**PROBLEM TO WORK ON**. Only a slice of the listing below is wanted. Retype the lines from the one containing "5. junction between PbSnO<sub>3</sub>" through the one containing "9. junction between", exactly, both ends included.

-- DATASET follows --

According to ML-r²SCAN+rVV10, amorphous Al35Zn33Sn32 oxide (remark: a learned potential made the glass) has an E of 126 GPa. At the ML-DFT-r2SCAN level, a (110) slab of intermetallic VW2Co (P-1) shows an E_vac − EF of 4.43 eV. According to ML-r²SCAN with HSE06 band edges, a missing Ta atom (VTa) in thoreaulite (SnTa2O6) (in the growth that favours it most) (remark: further charges may be stable) has a defect formation energy E^f for a mid-gap Fermi level of 3.58 eV. At the ML-r²SCAN with HSE06's shift level, melt-quenched amorphous Sb22Te22Se56 (at.%) (remark: a learned potential made the glass; this method failed a lab check) shows a predicted E_Tauc of 0.90 eV. At the ML-r²SCAN+rVV10 with HSE06 band edges level, cubic ZnSe(110) contacted by cubic Co2MnSn(110) (remark: this method failed a lab check) shows an n-type Schottky barrier height of 0.43 eV. According to ML-DFT-r2SCAN, Sc2Zr2O7 (C2/c) has a shear modulus of 42.7 GPa. According to ML-RPBE, a (10-1) slab of barium platinum tin arsenide BaPt2SnAs (P21/m) has a carbon adsorption energy calculated with the RPBE functional of 3.55 eV. At the ML-r²SCAN and r²SCAN+rVV10 level, CaMgGe2S6 (I-43m) shows a static εr of 9.8. According to ML-r²SCAN+rVV10, the (11-1) surface of AuN9S (P21/c) has a specific surface energy of 0.17 J m⁻². At the ML-DFT-r2SCAN level, intermetallic NbCoAuZn (I4/mmm) shows a bulk modulus B0 of 164 GPa. At the ML-DFT-r2SCAN level, NaSc4N3 (R-3m) shows an intraband plasma frequency of 2.84 eV. According to ML-DFT-r2SCAN, a (30-2) slab of Rb2Sb4S7 (P21/c) has a specific surface energy of 0.20 J m⁻². According to ML-DFT-r2SCAN, Cs2Na(NH2)3 (P42/m) has an electronic dielectric permittivity εel (r2SCAN meta-GGA) of 2.81. According to ML-DFT-r2SCAN, a (110) slab of CsXeF7 (P213) has an ionization potential (IP) of 8.89 eV. According to ML-DFT-r2SCAN, the crystalline Zr3Cd/amorphous HfSiO4 interface (remark: a learned potential made the glass; this method failed a lab check) has an effective gate work function φm,eff of 3.92 eV. At the ML-DFT-r2SCAN level, melt-quenched amorphous Se57S43 (at.%) (remark: a learned potential made the glass) shows a static k value of 6.29. According to ML-r²SCAN+rVV10 with HSE06 band edges, a native K interstitial (K(i)) in potassium gadolinium sulfide KGdS2 (P4/nbm) (remark: further charges may be stable) has an ε(+/0) − Ev of 3.02 eV. At the ML-r²SCAN+rVV10 level, a neutral missing In atom (VIn) in Y4In2TeSe (P-43m) (In-rich) shows an E_f of 1.67 eV. According to ML-r²SCAN+rVV10, Mg3Te2Se (R-3m) has a predicted band gap of 1.52 eV. According to ML-HSEsol, Cu2Si6SnTeS11 (P-1) has an ε∞ of 5.77. At the ML-DFT (LDA) level, the (010) surface of InTiWN2 (Cmcm) shows a specific surface energy of 0.73 J m⁻². At the ML-DFT-r2SCAN level, a (001) slab of intermetallic V2MnGa (Immm) shows a specific surface energy of 2.01 J m⁻². According to ML-DD-RSH-CAM, a Hg-on-S antisite (HgS) in Hg2S2O7 (P2) (remark: further charges may be stable) has an ε(+/0) − Ev of 2.09 eV. At the ML-HSE06 on a learned potential's paths level, K vacancy diffusion in K2CdSiSe2S2 (C2) (ion charge: 1, path: the easiest) shows an activation energy for migration of 0.37 eV. According to ML-DFT-r2SCAN, amorphous Si69Y17Ti14 oxynitride with 8% N (remark: a learned potential made the glass) has an energy of formation per atom of -2.92 eV/atom. At the ML-DFT-r2SCAN level, a (011) slab of niobium vanadium oxide NbVO5 (Pmn21) shows a specific surface energy of 0.67 J m⁻². At the ML-HSE06+SOC level, the GaP0.25As0.75/Ge0.5Si0.5 interface grown on Si(001) (remark: this method failed a lab check) shows a hole barrier from the first layer into the second layer of -0.16 eV. According to ML-DFT-HSE06, a (0001) slab of ScTiSbO6 (P-31c) (from the bulk band edges) has an ionization potential (IP) of 9.58 eV. According to ML-r²SCAN with HSE06's shift, amorphous Ba51Cu31La18 oxide (remark: a learned potential made the glass; this method failed a lab check) has a predicted E_Tauc of 3.71 eV. At the ML-DFT-r2SCAN level, RbAcP2S6 (P-1) shows a hole effective mass mh* of 2.14 mₑ. At the ML-DFT-r2SCAN level, CaSc2SiP4 (Pmc21) shows a hole effective mass mh* of 0.60 mₑ. At the ML-r²SCAN+rVV10 level, I41/amd TiO2(101) on Fm-3m PbTe(110) (remark: this method failed a lab check) shows a W_sep of 0.35 J m⁻².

1. junction between K<sub>0.5</sub>Na<sub>0.5</sub>Ta<sub>0.25</sub>Nb<sub>0.75</sub>O<sub>3</sub> and Pb<sub>0.5</sub>Ca<sub>0.5</sub>SnO<sub>3</sub>, strained to SrTiO<sub>3</sub> (001): an ML model of a dielectric-dependent hybrid+SOC (remark: this method failed a lab check) hole barrier from the first layer into the second -0.96 eV
2. β-AlIn0.5Ga0.5O3/β-In0.25Ga1.75O3 on β-Al0.5In0.25Ga1.25O3(−201): an ML model of a dielectric-dependent hybrid+SOC (remark: this method failed a lab check) hole barrier from the first layer into the second 0.08 eV
3. junction between β-Ga<sub>1.25</sub>Al<sub>0.75</sub>O<sub>3</sub> and β-Ga<sub>0.5</sub>Al<sub>1.5</sub>O<sub>3</sub>, strained to β-Al<sub>0.5</sub>Ga<sub>1.5</sub>O<sub>3</sub> (010): an ML model of a dielectric-dependent hybrid+SOC (remark: this method failed a lab check) hole barrier from the first layer into the second 0.15 eV
4. junction between SrHfO<sub>3</sub> and Ba<sub>0.5</sub>Ca<sub>0.5</sub>Zr<sub>0.25</sub>Hf<sub>0.75</sub>O<sub>3</sub>, strained to BaZrO<sub>3</sub> (001): an ML model of a dielectric-dependent hybrid+SOC (remark: this method failed a lab check) hole barrier from the first layer into the second 0.00 eV
5. junction between PbSnO<sub>3</sub> and Ag<sub>0.5</sub>K<sub>0.5</sub>SbO<sub>3</sub>, strained to CaGeO<sub>3</sub> (001): an ML model of a dielectric-dependent hybrid+SOC (remark: this method failed a lab check) hole barrier from the first layer into the second 0.18 eV
6. junction between β-Al<sub>0.75</sub>In<sub>0.5</sub>Ga<sub>0.75</sub>O<sub>3</sub> and β-Ga<sub>1.25</sub>Al<sub>0.75</sub>O<sub>3</sub>, strained to β-AlGaO<sub>3</sub> (001): an ML model of a dielectric-dependent hybrid+SOC (remark: this method failed a lab check) hole barrier from the first layer into the second 0.28 eV
7. La0.5Bi0.5Ga0.5In0.5O3/La0.5Y0.5ScO3 on SrTiO3(001): an ML model of a dielectric-dependent hybrid+SOC (remark: this method failed a lab check) hole barrier from the first layer into the second 0.73 eV
8. junction between PbSnO<sub>3</sub> and KNbO<sub>3</sub>, strained to LaAl<sub>0.25</sub>Sc<sub>0.75</sub>O<sub>3</sub> (001): an ML model of a dielectric-dependent hybrid+SOC (remark: this method failed a lab check) hole barrier from the first layer into the second 0.39 eV
9. junction between Sr<sub>0.5</sub>Pb<sub>0.5</sub>Zr<sub>0.75</sub>Ti<sub>0.25</sub>O<sub>3</sub> and LaScO<sub>3</sub>, strained to La<sub>0.5</sub>Y<sub>0.5</sub>Al<sub>0.25</sub>Lu<sub>0.75</sub>O<sub>3</sub> (001): an ML model of a dielectric-dependent hybrid+SOC (remark: this method failed a lab check) hole barrier from the first layer into the second 0.85 eV
10. junction between β-In<sub>0.25</sub>Al<sub>0.75</sub>GaO<sub>3</sub> and β-Ga<sub>1.25</sub>Al<sub>0.75</sub>O<sub>3</sub>, strained to β-Al<sub>0.75</sub>Ga<sub>1.25</sub>O<sub>3</sub> (001): an ML model of a dielectric-dependent hybrid+SOC (remark: this method failed a lab check) hole barrier from the first layer into the second 0.07 eV
11. junction between Y<sub>0.5</sub>Bi<sub>0.5</sub>Sc<sub>0.5</sub>In<sub>0.5</sub>O<sub>3</sub> and BaTiO<sub>3</sub>, strained to Sr<sub>0.5</sub>Ca<sub>0.5</sub>SnO<sub>3</sub> (001): an ML model of a dielectric-dependent hybrid+SOC (remark: this method failed a lab check) hole barrier from the first layer into the second 0.69 eV
12. LaAl0.5Y0.5O3/Ba0.5Sr0.5Zr0.25Sn0.75O3 on PbHf0.25Sn0.75O3(001): an ML model of a dielectric-dependent hybrid+SOC (remark: this method failed a lab check) hole barrier from the first layer into the second 0.55 eV
13. junction between β-Al<sub>0.25</sub>In<sub>0.5</sub>Ga<sub>1.25</sub>O<sub>3</sub> and β-Ga<sub>1.5</sub>In<sub>0.5</sub>O<sub>3</sub>, strained to β-Al<sub>0.5</sub>In<sub>0.5</sub>GaO<sub>3</sub> (−201): an ML model of a dielectric-dependent hybrid+SOC (remark: this method failed a lab check) hole barrier from the first layer into the second 0.05 eV
14. junction between AgNbO<sub>3</sub> and LaSc<sub>0.75</sub>Al<sub>0.25</sub>O<sub>3</sub>, strained to SrTiO<sub>3</sub> (001): an ML model of a dielectric-dependent hybrid+SOC (remark: this method failed a lab check) hole barrier from the first layer into the second 0.89 eV
15. junction between KNbO<sub>3</sub> and YLuO<sub>3</sub>, strained to Y<sub>0.5</sub>Bi<sub>0.5</sub>Sc<sub>0.25</sub>Lu<sub>0.75</sub>O<sub>3</sub> (001): an ML model of a dielectric-dependent hybrid+SOC (remark: this method failed a lab check) hole barrier from the first layer into the second -0.05 eV
16. junction between CaGe<sub>0.25</sub>Ti<sub>0.75</sub>O<sub>3</sub> and LaGaO<sub>3</sub>, strained to SrSn<sub>0.25</sub>Ti<sub>0.75</sub>O<sub>3</sub> (001): an ML model of a dielectric-dependent hybrid+SOC (remark: this method failed a lab check) hole barrier from the first layer into the second 0.07 eV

crystal & symmetry & system & method & remark & result \\
\hline
zinc titanium niobium oxide ZnTiNb$_{2}$O$_{8}$ & P2 & - & ML-hybrid DFT (HSE06) & without LO-TO splitting & highest optical phonon frequency at Γ 872 cm⁻¹ \\
Li$_{3}$NaSiO$_{4}$ & I4$_{1}$/a & phosphorus replacing lithium & ML-hybrid DFT (HSE06) & further charges may be stable & ε(0/+1) − E$_{v}$ 4.38 eV \\
Co(0001) on Sc2O3(110) (bixbyite structure) & - & - & ML-r2SCAN+rVV10 with HSE06 band edges & - & Schottky barrier height for electrons 2.24 eV \\
Pnma Ca2SiO4(010) on Pbca HfO2(010) & - & - & ML-r2SCAN+rVV10 with HSE06 band edges & - & valence band offset E$_{v}$(Ca$_{2}$SiO$_{4}$) − E$_{v}$(HfO$_{2}$) 0.43 eV \\
beryllium rhodium tin arsenide Be$_{8}$RhSn$_{7}$As$_{16}$ & I$\bar{4}$ & (101) surface & ML-DFT (r2SCAN) & - & surface energy σ 0.87 J m⁻² \\
Ga$_{8}$AsN$_{7}$ & F$\bar{4}$3m & - & ML-hybrid DFT (HSE06) & - & E$_{form}$ -0.41 eV per atom \\
ZnPd$_{4}$ intermetallic & I4/m & - & ML-DFT (r2SCAN) & - & incompressibility 175 GPa \\
silver (Ag) & - & dilute-limit Ga incorporation & ML-DFT (r2SCAN) & - & solution enthalpy referenced to the pure solute element -0.03 eV \\
niobium thallium gallium oxide Nb$_{2}$Tl$_{2}$GaO$_{9}$ & P2$_{1}$2$_{1}$2 & at 300 kelvin & ML-DFT (r2SCAN) & - & isotope-pure lattice thermal conductivity (LTC) 1.55 W/(m·K) \\
LaIr2 on CdSe(0001) & - & - & ML-DFT (r2SCAN) & - & specific interface energy γ$_{i}$ -0.44 J m⁻² \\
Y$_{12}$MgCo$_{6}$ intermetallic & Im$\bar{3}$ & (310) surface & ML-DFT (r2SCAN) & - & vacuum work function 3.11 eV \\
SePbO$_{4}$ & Cc & - & ML-hybrid DFT (HSE06) & - & static dielectric constant ε$_{0}$ 23.8 \\
TlNpAc$_{2}$CsF$_{12}$ & P1 & - & ML-DFT (r2SCAN) & - & CBM effective mass 39 m_e \\
Al$_{3}$Zr electrode on a-HfSiO$_{4}$, with 2 O/nm² at the interface & - & - & ML-DFT (r2SCAN) & a learned potential made the glass & unrelaxed interfacial separation energy per unit area 1.50 J m⁻² \\
Hf3ZrC2Se2 & P3m1 & neutral Hf vacancy, Hf-rich & ML-DFT (r2SCAN) & - & formation enthalpy 3.62 eV \\
yttrium sulfide (Y$_{2}$S$_{3}$) & Fddd & (011) surface & ML-RPBE & - & RPBE adsorption energy of CH$_{3}$ 1.40 eV \\
K$_{2}$ZrI$_{6}$O$_{18}$ & R$\bar{3}$ & - & ML-DFT (r2SCAN) & - & static dielectric constant ε$_{0}$ 14.8 \\
gadolinium pyrosilicate (Gd$_{2}$Si$_{2}$O$_{7}$) & C2/m & neutral gadolinium vacancy, gadolinium chemical potential at its upper limit & ML-DFT (r2SCAN) & - & formation enthalpy 15.13 eV \\
strontium tin arsenide Sr$_{5}$Sn$_{2}$As$_{6}$ & Pbam & strontium interstitial migration, ion charge: 2, path: the easiest & ML-r2SCAN+rVV10 on a learned potential's paths & - & E$_{mig}$ 0.83 eV \\
WGe2 on β-Ga2O3(010) & - & - & ML-r2SCAN with HSE06 band edges & this method failed a lab check & Schottky barrier height for electrons 0.67 eV \\
F$\bar{4}$3m InSb (100)/Imma MgB$_{7}$ (001) heterojunction, lattice match 2 & - & - & ML-r2SCAN+rVV10 with HSE06 band edges & - & valence band offset E$_{v}$(InSb) − E$_{v}$(MgB$_{7}$) 0.98 eV \\
Al0.625Ga0.375As0.4375P0.5625/GaAs on GaAs(001) & - & - & ML-HSE06 + SOC & this method failed a lab check & conduction band offset E$_{c}$(GaAs) − E$_{c}$(Al$_{0.625}$Ga$_{0.375}$As$_{0.4375}$P$_{0.5625}$) -0.02 eV \\
scandium tungsten nitride Sc$_{7}$WN$_{8}$ & Fm$\bar{3}$m & nitrogen vacancy migration, path: the easiest & ML-r2SCAN on a learned potential's paths & - & E$_{mig}$ 3.93 eV \\
TiN(001) on ScN(001) (rock salt structure) & - & - & ML-r2SCAN+rVV10 with HSE06 band edges & - & Schottky barrier height for electrons -0.39 eV \\
FeSrOSe & Pnma & temperature: 300 & ML-DFT (r2SCAN) & - & isotope-pure κ$_{ph}$ at T = 300 K, averaged over directions (BTE, r2SCAN) 4.6 W/(m·K) \\
Pm$\bar{3}$m LaAlO$_{3}$ (110)/Pm$\bar{3}$m LaZn (110) interface & - & - & ML-r2SCAN+rVV10 & this method failed a lab check & work of separation W$_{sep}$ 2.05 J m⁻² \\
junction between β-Al$_{1.25}$In$_{0.5}$Ga$_{0.25}$O$_{3}$ and β-Al$_{1.5}$Ga$_{0.5}$O$_{3}$, coherently strained to (010)-oriented β-AlIn$_{0.5}$Ga$_{0.5}$O$_{3}$ & - & - & an ML model of a dielectric-dependent hybrid + SOC & this method failed a lab check & valence band offset E$_{v}$(β-Al$_{1.25}$In$_{0.5}$Ga$_{0.25}$O$_{3}$) − E$_{v}$(β-Al$_{1.5}$Ga$_{0.5}$O$_{3}$) -0.02 eV \\
barium magnesium chromium nitride BaMg$_{2}$CrN$_{4}$ & Pmn2$_{1}$ & - & ML-DFT (r2SCAN) & - & static dielectric constant ε$_{0}$ 14.2 \\
C8H9I3O2Bi & P-1 & - & ML-r2SCAN+rVV10 & - & m$_{h}$ 2.43 m_e \\
Ta$_{2}$HfPtBa$_{3}$KCsO$_{13}$ & Cmcm & - & ML-r2SCAN+rVV10 & - & incompressibility 108 GPa \\
a-Hf$_{0.8}$Ti$_{0.2}$O$_{1.45}$N$_{0.36}$/GaAs interface & - & - & ML-r2SCAN with hybrid band edges & a learned potential made the glass; this method failed a lab check & electron barrier height 1.15 eV \\
neodymium nickel silicide NdNiSi$_{4}$ & P$\bar{3}$m1 & - & ML-DFT (r2SCAN) & - & shear modulus μ 66 GPa \\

{"compound": "Mg2TiC", "space_group": "P63/mmc", "method": "ML-r²SCAN", "ρ(300 K) [μΩ cm]": 12.5}
{"compound": "monoclinic Ca5GeP2", "space_group": "C2/c", "method": "ML-r2SCAN+rVV10", "estimated E_gap [eV]": 0.46}
{"compound": "YTh3Cu2O9", "space_group": "C2/c", "method": "ML-r2SCAN+U", "estimated E_gap [eV]": 1.93}
{"compound": "amorphous Mg9Ni15Ta76", "method": "ML-r²SCAN", "remark": "a learned potential made the glass; the modulus is about 15% above a fully relaxed glass's", "Young's modulus [GPa]": 125}
{"compound": "Ag", "space_group": "Fm-3m", "system": "dilute As solute", "method": "ML-r²SCAN", "solution enthalpy referenced to the pure solute element [eV]": 0.39}
{"compound": "amorphous Zn0.44Sn0.31In0.25O1.44", "method": "ML-r2SCAN with HSE06's shift", "remark": "a learned potential made the glass; this method failed a lab check", "estimated optical band gap (Tauc) [eV]": 2.10}
{"compound": "amorphous Si0.89Y0.07Sc0.04O1.945", "method": "ML-r²SCAN", "remark": "a learned potential made the glass", "energy of formation per atom [eV/atom]": -2.99}
{"compound": "monoclinic Y2GaTe3AuS3", "space_group": "C2/m", "method": "ML-r2SCAN+rVV10", "compression modulus [GPa]": 31.8}
{"compound": "cubic Be6PdO8", "space_group": "Fm-3m", "method": "ML-r²SCAN", "directionally averaged lattice thermal conductivity κl at room temperature for a monoisotopic composition (Peierls–Boltzmann equation, r2SCAN) [W m-1 K-1]": 44}
{"compound": "NdTe (100) contact on CsCl (110)", "method": "ML-r2SCAN+rVV10 with HSE06 band edges", "remark": "this method failed a lab check; 4f levels left out", "n-SBH [eV]": 1.43}
{"compound": "CrB on O-terminated diamond(001)", "method": "ML-r2SCAN with HSE06 band edges", "remark": "this method failed a lab check", "n-SBH [eV]": 3.13}
{"compound": "tetragonal AsTeO4Br", "space_group": "P4/n", "system": "Br vacancy", "method": "ML-HSE06", "remark": "further charges may be stable", "(0/+) CTL above the VBM [eV]": 2.49}
{"compound": "LaPt2/GaN (10-10) contact", "method": "ML-r²SCAN", "interfacial energy per unit area (γ_int) [J/m²]": 0.92}
{"compound": "monoclinic CdSnGeO5", "space_group": "C2/c", "method": "ML-HSE06", "ε∞": 3.60}
{"compound": "tetragonal Y4HfPd15", "space_group": "P4/mmm", "method": "ML-r²SCAN", "enthalpy of formation [eV/atom]": -0.88}
{"compound": "monoclinic Ca2La3S6", "space_group": "C2/m", "method": "ML-r2SCAN+rVV10", "enthalpy of formation [eV/atom]": -2.45}
{"compound": "Al2O3 (100) (β-gallia type)–Ga (010) interface", "method": "ML-r2SCAN+rVV10 with HSE06 band edges", "n-SBH [eV]": 3.31}
{"compound": "Be2HfNbRu4", "space_group": "R-3m", "system": "(10-10) surface", "method": "ML-r²SCAN", "surface energy per unit area [J/m²]": 2.64}
{"compound": "monoclinic BiTa2S7", "space_group": "C2/m", "method": "ML-HSE06", "estimated E_gap [eV]": 0.00}
{"compound": "monoclinic La2Y3Sc", "space_group": "C2/c", "method": "ML-r²SCAN", "estimated E_gap [eV]": 0.00}
{"compound": "orthorhombic Hf2TiN3", "space_group": "Cmc2_1", "method": "ML-r²SCAN", "shear modulus G [GPa]": 157}
{"compound": "trigonal Co33Pd9Pt10", "space_group": "P-3m1", "method": "ML-r²SCAN", "enthalpy of formation [eV/atom]": -0.04}
{"compound": "(116) tetragonal Mg2In4Ag8Mo9 surface", "space_group": "I-4m2", "method": "an ML model of the study of adsorption in HSE06 (starting from r2SCAN's structures)", "H adsorption energy (HSE06) [eV]": -0.68}
{"compound": "ZrTi3Ru2", "space_group": "P4/mmm", "method": "ML-r²SCAN", "enthalpy of formation [eV/atom]": -0.53}
{"compound": "orthorhombic ordered Cs1.5Rb0.5Se", "space_group": "Ibam", "method": "ML-r2SCAN+rVV10", "CBM effective mass [m_0]": 0.32}
{"compound": "crystalline Mg3Al/amorphous ZrO2, with 7 interfacial O atoms per nm²", "method": "ML-r²SCAN", "remark": "a learned potential made the glass", "unrelaxed work of separation [J/m²]": 3.57}
{"compound": "hexagonal NbN (10-10)/Nb3Ge (110) interface", "method": "ML-r2SCAN+rVV10", "remark": "this method failed a lab check", "interface separation energy [J/m²]": 3.94}
{"compound": "CuCl (110)/ZnIn2Te4 (100) heterojunction", "method": "ML-r2SCAN+rVV10 with HSE06 band edges", "valence band lineup (film measured from the substrate) [eV]": 0.08}
{"compound": "Hg0.1875Mg0.8125S/In0.1875Al0.8125P on InAs(001)", "method": "ML-HSE06 with spin–orbit coupling", "remark": "this method failed a lab check", "valence band lineup (first layer measured from the second layer) [eV]": -1.13}
{"compound": "monoclinic TeIr4Pt4Se10O", "space_group": "P2_1", "method": "ML-r2SCAN+rVV10", "compression modulus [GPa]": 125}
{"compound": "monoclinic Sr3MgZn3As4P2", "space_group": "P2_1", "method": "ML-r2SCAN+rVV10", "shear modulus G [GPa]": 37.4}
{"compound": "monoclinic Sr2NbMoO6", "space_group": "P2_1/c", "method": "ML-r²SCAN", "compression modulus [GPa]": 172}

-- DATASET concluded --

**THE ANSWER**.
5. junction between PbSnO<sub>3</sub> and Ag<sub>0.5</sub>K<sub>0.5</sub>SbO<sub>3</sub>, strained to CaGeO<sub>3</sub> (001): an ML model of a dielectric-dependent hybrid+SOC (remark: this method failed a lab check) hole barrier from the first layer into the second 0.18 eV
6. junction between β-Al<sub>0.75</sub>In<sub>0.5</sub>Ga<sub>0.75</sub>O<sub>3</sub> and β-Ga<sub>1.25</sub>Al<sub>0.75</sub>O<sub>3</sub>, strained to β-AlGaO<sub>3</sub> (001): an ML model of a dielectric-dependent hybrid+SOC (remark: this method failed a lab check) hole barrier from the first layer into the second 0.28 eV
7. La0.5Bi0.5Ga0.5In0.5O3/La0.5Y0.5ScO3 on SrTiO3(001): an ML model of a dielectric-dependent hybrid+SOC (remark: this method failed a lab check) hole barrier from the first layer into the second 0.73 eV
8. junction between PbSnO<sub>3</sub> and KNbO<sub>3</sub>, strained to LaAl<sub>0.25</sub>Sc<sub>0.75</sub>O<sub>3</sub> (001): an ML model of a dielectric-dependent hybrid+SOC (remark: this method failed a lab check) hole barrier from the first layer into the second 0.39 eV
9. junction between Sr<sub>0.5</sub>Pb<sub>0.5</sub>Zr<sub>0.75</sub>Ti<sub>0.25</sub>O<sub>3</sub> and LaScO<sub>3</sub>, strained to La<sub>0.5</sub>Y<sub>0.5</sub>Al<sub>0.25</sub>Lu<sub>0.75</sub>O<sub>3</sub> (001): an ML model of a dielectric-dependent hybrid+SOC (remark: this method failed a lab check) hole barrier from the first layer into the second 0.85 eV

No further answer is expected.